Write out again, please, the records below from the first line to the line holding "Te 4.482 -1.496 -4.499", inclusive, and nothing else.

Dataset entries:
-------------------------

Relaxed point defects in CuAlTe2 (I-42d)

Each is one defect in a periodic cell, named by the atoms that it adds and removes. Nearby atoms may have rearranged, and its site needn't be the most stable one. Unless it was free, the lattice is the bulk crystal's, which may come from another functional.

One interstitial H atom (Al12Cu12HTe24, charge +1), loosely relaxed in r2SCAN:
49
Lattice="3.0211 -9.0634 -6.0029 3.0211 9.0634 -6.0029 9.0634 -3.0211 6.0029" pbc="T T T"
Cu 6.055 -3.041 -8.994
Al 9.147 -0.074 -8.909
Cu 5.982 3.094 -8.941
Te 4.512 -4.462 -7.5
Te 7.537 -1.569 -7.49
Te 4.525 1.56 -7.494
Al 6.143 -5.943 -6.088
Cu 3.021 -2.993 -5.991
Cu 9.071 -3.01 -5.999
Al 6.043 0.014 -5.992
Al 12.069 0.015 -5.969
Cu 9.056 3.027 -5.993
Al 6.016 6.031 -5.979
H 3.837 -8.462 -5.416
Te 13.599 -4.578 -4.456
Te 7.621 -4.5 -4.475
Te 4.482 -1.496 -4.499
Te 10.516 -1.502 -4.494
Te 7.611 1.513 -4.5
Te 4.472 4.517 -4.492
Te 4.663 -7.34 -4.31
Cu 9.077 -6.033 -2.994
Al 6.039 -2.99 -2.991
Al 12.063 -3.003 -2.99
Cu 3.029 0.029 -3.016
Cu 9.059 0.006 -2.992
Al 6.06 3.024 -3.008
Al 12.057 3.013 -3.016
Cu 9.054 6.03 -3.004
Te 10.527 -10.563 -1.539
Te 7.568 -7.478 -1.479
Te 4.534 -4.552 -1.48
Te 10.57 -4.572 -1.494
Te 1.536 -1.477 -1.544
Te 7.552 -1.446 -1.49
Te 4.547 1.456 -1.509
Te 10.574 1.458 -1.5
Te 7.55 4.587 -1.495
Cu 11.758 5.746 -0.295
Al 9.055 -3.017 -0.001
Cu 6.045 0.003 0.012
Cu 12.08 0.003 0.002
Al 9.041 2.998 -0.014
Te 10.621 -7.529 1.494
Te 7.495 -4.525 1.497
Te 4.581 -1.516 1.489
Te 10.623 -1.508 1.492
Te 7.491 1.512 1.507
Al 9.082 0.012 2.973

One interstitial H atom (Al12Cu12HTe24, charge -1), loosely relaxed in r2SCAN:
49
Lattice="3.0211 -9.0634 -6.0029 3.0211 9.0634 -6.0029 9.0634 -3.0211 6.0029" pbc="T T T"
Cu 6.106 -2.964 -8.961
Te 4.551 -4.401 -7.476
Te 7.65 -1.576 -7.458
Te 4.61 1.513 -7.53
Al 6.015 -6.021 -6.019
Cu 9.199 -3.112 -6.031
Al 6.095 -0.024 -5.996
Cu 3.117 2.954 -6.036
Cu 9.033 3.037 -5.953
Al 6 6.021 -5.983
Te 4.493 -7.561 -4.52
Te 7.56 -4.478 -4.526
Te 13.713 -4.49 -4.488
Te 4.464 -1.474 -4.499
Te 10.583 -1.526 -4.528
Te 7.597 1.509 -4.463
Te 4.491 4.497 -4.46
Al 6.057 -9.058 -3.002
Cu 3.044 -6.034 -3.028
Al 6.007 -2.999 -3.006
Al 12.114 -3.036 -3.011
Cu 2.972 0.004 -2.996
Cu 9.094 -0.033 -3.028
Al 12.076 3.005 -3.016
Cu 8.907 -5.964 -2.934
Al 6.118 3.074 -2.914
Cu 9.099 6.051 -2.889
Te 10.712 -10.467 -1.657
Te 4.52 -4.573 -1.493
Te 10.553 -4.572 -1.519
Te 1.488 -1.473 -1.496
Te 7.532 -1.448 -1.51
Te 10.647 1.381 -1.534
Te 4.483 1.494 -1.534
Te 7.509 -7.508 -1.441
Te 7.748 4.434 -1.38
Cu 12.037 -12.006 -0.079
Al 9.137 -9.113 -0.08
Cu 12.063 -6.011 0.019
Al 9.042 -3.023 -0.016
Cu 5.907 -0.063 -0.045
Al 9.275 2.637 0.371
Te 10.639 -1.535 1.433
Te 10.622 -7.556 1.484
Te 7.498 -4.514 1.517
Te 4.559 -1.576 1.533
Te 7.174 1.539 1.499
H 10.049 1.507 1.483
Al 9.258 0.403 2.6

One interstitial H atom (Al12Cu12HTe24, charge -3), loosely relaxed in r2SCAN:
49
Lattice="3.0211 -9.0634 -6.0029 3.0211 9.0634 -6.0029 9.0634 -3.0211 6.0029" pbc="T T T"
Cu 6.113 -2.949 -9.008
Te 4.701 -4.5 -7.51
Te 7.63 -1.575 -7.452
Te 4.614 1.546 -7.545
Cu 3.214 -3.007 -6.107
Cu 9.209 -3.067 -6.003
Al 6.099 0.015 -5.996
Al 5.97 6.019 -6.025
Al 6.123 -5.996 -5.946
Cu 8.997 3.086 -5.898
Te 4.539 -7.602 -4.53
Te 13.657 -4.533 -4.535
Te 4.511 -1.472 -4.495
Te 10.593 -1.492 -4.485
Te 4.463 4.49 -4.515
Te 9.914 -7.527 -4.396
Te 7.655 -4.442 -4.409
Te 7.592 1.529 -4.424
Cu 3.102 -6.052 -3.059
Al 6.078 -9.073 -2.985
Al 6.051 -2.964 -2.991
Al 12.16 -3.046 -3.044
Cu 2.952 0 -3.046
Cu 9.125 0.011 -2.963
Al 6.063 3.095 -2.925
Cu 9.101 6.021 -2.902
Cu 8.887 -5.938 -2.714
Te 10.671 -10.487 -1.642
Te 1.48 -1.477 -1.551
Te 4.463 1.484 -1.577
Te 10.679 1.492 -1.559
Te 4.535 -4.551 -1.508
Te 10.646 -4.562 -1.489
Te 7.564 -1.426 -1.471
Te 7.672 4.466 -1.409
Te 7.455 -7.527 -1.339
Cu 5.857 -0.074 -0.075
Cu 12.123 -0.061 -0.084
Al 9.165 -9.109 -0.047
Al 9.101 -3.027 0
Al 9.052 2.537 0.354
Te 10.81 -7.567 1.333
Te 10.628 -1.513 1.439
Te 7.556 -4.515 1.519
Te 4.534 -1.609 1.513
H 9.836 1.477 1.487
Al 9.106 0.427 2.625
Al 9.16 -6.173 2.879
Cu 8.991 -2.974 5.919

One interstitial H atom (Al12Cu12HTe24, charge -2, atomic moments summing to 0.4 μB), loosely relaxed in r2SCAN:
49
Lattice="3.0211 -9.0634 -6.0029 3.0211 9.0634 -6.0029 9.0634 -3.0211 6.0029" pbc="T T T"
Cu 6.107 -2.956 -8.972
Te 4.619 -4.436 -7.476
Te 7.647 -1.576 -7.452
Te 4.619 1.52 -7.535
Cu 3.109 2.951 -6.056
Al 6.06 -6.002 -5.984
Cu 9.215 -3.101 -6.031
Cu 3.074 -2.999 -6.038
Al 6.095 -0.015 -5.99
Al 5.982 6.016 -5.993
Cu 9.016 3.052 -5.924
Te 4.509 -7.564 -4.522
Te 7.613 -4.467 -4.483
Te 13.701 -4.493 -4.504
Te 4.477 -1.477 -4.493
Te 10.584 -1.52 -4.51
Te 4.47 4.495 -4.476
Te 7.591 1.513 -4.44
Al 6.061 -9.057 -2.993
Cu 3.059 -6.034 -3.039
Al 6.023 -2.998 -3.009
Al 12.134 -3.041 -3.025
Cu 2.962 -0.004 -3.013
Cu 9.106 -0.023 -2.998
Al 6.091 3.083 -2.916
Cu 9.095 6.046 -2.895
Cu 8.905 -5.961 -2.848
Te 10.689 -10.467 -1.649
Te 10.681 1.415 -1.558
Te 4.463 1.495 -1.553
Te 4.522 -4.565 -1.495
Te 10.59 -4.571 -1.512
Te 1.481 -1.476 -1.514
Te 7.537 -1.448 -1.497
Te 7.483 -7.509 -1.4
Te 7.723 4.441 -1.4
Cu 12.027 -12.004 -0.082
Al 9.141 -9.109 -0.064
Cu 5.879 -0.067 -0.067
Al 9.075 -3.026 -0.014
Al 9.202 2.6 0.369
Te 10.691 -7.551 1.425
Te 10.647 -1.537 1.429
Te 7.521 -4.509 1.516
Te 4.54 -1.583 1.525
Te 7.052 1.542 1.531
H 9.973 1.492 1.483
Al 9.2 0.411 2.603
Al 9.093 -6.097 2.941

-------------------------

Task answer:
Relaxed point defects in CuAlTe2 (I-42d)

Each is one defect in a periodic cell, named by the atoms that it adds and removes. Nearby atoms may have rearranged, and its site needn't be the most stable one. Unless it was free, the lattice is the bulk crystal's, which may come from another functional.

One interstitial H atom (Al12Cu12HTe24, charge +1), loosely relaxed in r2SCAN:
49
Lattice="3.0211 -9.0634 -6.0029 3.0211 9.0634 -6.0029 9.0634 -3.0211 6.0029" pbc="T T T"
Cu 6.055 -3.041 -8.994
Al 9.147 -0.074 -8.909
Cu 5.982 3.094 -8.941
Te 4.512 -4.462 -7.5
Te 7.537 -1.569 -7.49
Te 4.525 1.56 -7.494
Al 6.143 -5.943 -6.088
Cu 3.021 -2.993 -5.991
Cu 9.071 -3.01 -5.999
Al 6.043 0.014 -5.992
Al 12.069 0.015 -5.969
Cu 9.056 3.027 -5.993
Al 6.016 6.031 -5.979
H 3.837 -8.462 -5.416
Te 13.599 -4.578 -4.456
Te 7.621 -4.5 -4.475
Te 4.482 -1.496 -4.499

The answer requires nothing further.